**Required action:**
Needed from the data below: every line from the one with "A: The metastable" up to and including the one with "Task: estimate the r2SCAN with HSE06 band edges result for Ge_i", repeated exactly and with nothing else.

**Data to examine:**

DFT results

Q: What does r2SCAN give for the half-Heusler BiPdHo(100) surface (Pd-terminated, with HoBi beneath and, on the other side, HoBi-terminated, with Pd beneath)?
A: The mean E_surf is 1.11 J m⁻² and the mean tensile surface stress averaged over in-plane directions is 0.7 N/m.

Q: What does HSE06 give for the Sr_Hf-W_Hf complex in monoclinic ZrHfO4 (Pc) (ordered alloy) (remark: the host may rearrange around Sr_Hf–W_Hf(+2))?
A: The metastable double donor level (2+/+) above Ev is 1.16 eV and the metastable double donor level (2+/+) below Ec is 4.42 eV.

Task: estimate the r2SCAN with HSE06 band edges result for N_O in rhombohedral Mg3TeO6 (R-3) (18f site at (0.03, 0.19, 0.88)).
Answer: full width at half maximum of the emission band at 300 K for hole capture at charge -1 0.69 eV

Task: estimate the r2SCAN with HSE06 band edges result for Ge_i in spinel Ge3N4 (remark: further charges may be stable).
Answer: transition level (4+/2+) above Ev 1.56 eV, transition level (4+/2+) below Ec 1.88 eV, transition level (2+/0) above Ev 2.67 eV and transition level (2+/0) below Ec 0.77 eV

Q: What does r2SCAN with HSE06 band edges give for orthorhombic Mg8B5N10I (Imma)?
A: The p-type pinning level above the valence band edge is 0.98 eV and the n-type doping limit below the CBM is -0.95 eV.

Q: What does r2SCAN give for neutral v_Ga in hexagonal Ga3Ti2Zr3 (P63/mcm) (Ga-rich)?
A: The formation energy E_f is 3.28 eV.

Task: estimate the r2SCAN with HSE06 band edges result for Cl_O in rhombohedral TiZrPb2O6 (R3m) (9b position, fractional coordinates 0.17, 0.83, 0.29, optimal growth conditions for forming the defect) (remark: further charges may be stable).
Answer: formation energy in the +1 charge state with the Fermi level at the valence band maximum 0.09 eV

Task: estimate the r2SCAN result for the orthorhombic CoY2B10(010) surface (Pbam) (terminated by 2 B, with Y beneath).
Answer: vacuum work function 3.93 eV

Task: estimate the r2SCAN result for the (111) surface of MgSnF4 (P-1) (ending in SnF over F, from the bulk band edges).
Answer: E_vac − E_CBM 1.98 eV

Q: What does HSE06 give for germanium interstitial migration in 4H-SiC (P63mc) (q = 0)?
A: The migration barrier within the (0 0 1) plane is 1.98 eV.

Task: estimate the r2SCAN result for the orthorhombic BiSc4S2(001) surface (Cmcm) (terminated by half a plane of ScBi, with Sc beneath).
Answer: change in distance of the outermost Sc atoms from the slab midplane on relaxation -0.10 Å and change in distance of the outermost Bi atoms from the slab midplane on relaxation -0.13 Å

Q: What does r2SCAN give for the (11-2) surface of Lu5Ru2O12 (C2/m) (ending in O over RuO4)?
A: The surface energy is 1.08 J m⁻².

Q: What does HSE06 give for interstitial S in Ag3TaS4 (P-43m) (remark: further charges may be stable)?
A: The transition level (0/2-) above Ev is 2.53 eV and the transition level (0/2-) below Ec is 0.25 eV.

Task: estimate the r2SCAN result for dilute Zr_Pd in cubic Pd16S7 (I-43m) (remark: with a chemical potential of -0.08 eV for the replaced atom).
Answer: dissolution energy from the elemental solute -3.46 eV

Q: What does HSE06 give for Pr_Li in orthorhombic LiSi2N3 (Cmc21) (remark: further charges may be stable; 4f levels left out)?
A: The double donor level (2+/+) above Ev is 3.75 eV, the double donor level (2+/+) below Ec is 2.76 eV, the donor level (+/0) above Ev is 4.57 eV, the donor level (+/0) below Ec is 1.94 eV, the transition level (0/2-) above Ev is 5.34 eV and the transition level (0/2-) below Ec is 1.17 eV.

Q: What does r2SCAN give for the (10-12) surface of LaScCu2Si2 (P-3m1) (ending in Si over Cu)?
A: The surface energy is 1.26 J m⁻².

Task: estimate the r2SCAN result for the rhombohedral Pb2Ni3S2(10-11) surface (R-3m) (terminated by half a plane of NiPb, with S beneath).
Answer: surface energy 0.82 J m⁻²

Task: estimate the r2SCAN result for a self-trapped hole in SrSc2O4 (Pnma).
Answer: trapping energy E_trap 0.41 eV, level energy relative to the VBM (E − E_VBM) 1.40 eV and structural distortion energy ΔE_dist 0.99 eV

Q: What does r2SCAN+rVV10 give for a substitutionally disordered alloy of CdxGe1−xSe (x = 0.636) (P63mc) (remark: The cell didn't keep the structure that is given, since its atoms moved up to 2.4 Å from their sites, so its values are those of a distorted form)?
A: The cell volume per atom is 27.3 Å^3/atom.

Q: What does r2SCAN with HSE06 band edges give for P_Si in triclinic Al2Fe3Si3 (P-1) (atomic position 2i: 0.18, 0.98, 0.89)?
A: The donor level (+/0) above Ev is 0.48 eV and the donor level (+/0) below Ec is 0.52 eV.

Task: estimate the HSE06 result for In on Sn's site next to Na on Sn's site in α-SnO (P4/nmm).
Answer: metastable acceptor level (0/-) above Ev 0.16 eV, metastable acceptor level (0/-) below Ec 0.45 eV, metastable double acceptor level (-/2-) above Ev 0.04 eV and metastable double acceptor level (-/2-) below Ec 0.58 eV

Q: What does r2SCAN with HSE06 band edges give for Al on Mg's site in double perovskite Ba2MgWO6 (Fm-3m) (remark: further charges may be stable)?
A: The E_ZPL (hole capture, initial charge 0) is 3.78 eV, the structural relaxation energy after a defect of charge 0 captures a hole is 0.88 eV, the mean phonon energy ħω for hole capture at q = 0 is 78 meV, the lower limit of the Huang-Rhys parameter for hole capture at q = 0 is 11.3, the classical NMP hole-capture barrier (initial charge state 0) is 2.40 eV and the luminescence band maximum for radiative capture of a hole by the defect with charge 0 is 2.91 eV.

Q: What does r2SCAN give for neutral v_La in cubic Zn13La (Fm-3c) (La-rich)?
A: The formation energy without structural relaxation is 3.71 eV.

Task: estimate the r2SCAN result for the cubic Zn4B6O13(110) surface (I-43m) (terminated by half a plane of B, with 2 O beneath, from the bulk band edges).
Answer: E_vac − E_CBM 3.74 eV

As measured, In2O3 (Ia-3) has an electron affinity of 4.5 eV.
Task: estimate the HSE06 result for the Rh2O3(III)-type In2O3(010) surface (O-terminated, with O and O beneath, from the bulk band edges).
Answer: E_vac − E_CBM 5.37 eV

Q: What does r2SCAN+rVV10 give for the triclinic C2H6K3O8P(010) surface (P-1) (O-terminated, with K beneath)?
A: The occupied surface-state energy relative to the VBM is 0.69 eV and the scalar surface stress ½ Tr f (positive if tensile) is 0.3 N/m.

Q: What does r2SCAN give for the tetragonal AlAg2BS4(101) surface (I-4) (S-terminated, with B beneath, from the bulk band edges)?
A: The E_vac − E_CBM is 3.69 eV.

Q: What does r2SCAN give for the (111) surface of Cr3Rh (Pm-3n) (ending in half a plane of Cr over Rh)?
A: The change in distance of the outermost Cr atoms from the slab midplane on relaxation is 0.01 Å.

Q: What does HSE06 give for Li on Hg's site in stannite Cu2HgSiTe4 (I-42m)?
A: The acceptor level (0/-) above Ev is 0.02 eV and the acceptor level (0/-) below Ec is 0.82 eV.

Q: What does r2SCAN give for the (20-1) surface of Sr2ScIrO6 (C2/m) (ending in Sc over 2 O)?
A: The vacuum work function is 2.14 eV.

Task: estimate the r2SCAN result for the (001) surface of LaIrSiP (P4/nmm) (ending in P over La).
Answer: change in distance of the outermost P atoms from the slab midplane on relaxation 0.03 Å

Task: estimate the r2SCAN result for Zr2Al4C5 (R-3m).
Answer: shortest Al–C distance 1.94 Å and shortest Zr–C distance 2.36 Å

**Solution to this problem:**
A: The metastable double donor level (2+/+) above Ev is 1.16 eV and the metastable double donor level (2+/+) below Ec is 4.42 eV.

Task: estimate the r2SCAN with HSE06 band edges result for N_O in rhombohedral Mg3TeO6 (R-3) (18f site at (0.03, 0.19, 0.88)).
Answer: full width at half maximum of the emission band at 300 K for hole capture at charge -1 0.69 eV

Task: estimate the r2SCAN with HSE06 band edges result for Ge_i in spinel Ge3N4 (remark: further charges may be stable).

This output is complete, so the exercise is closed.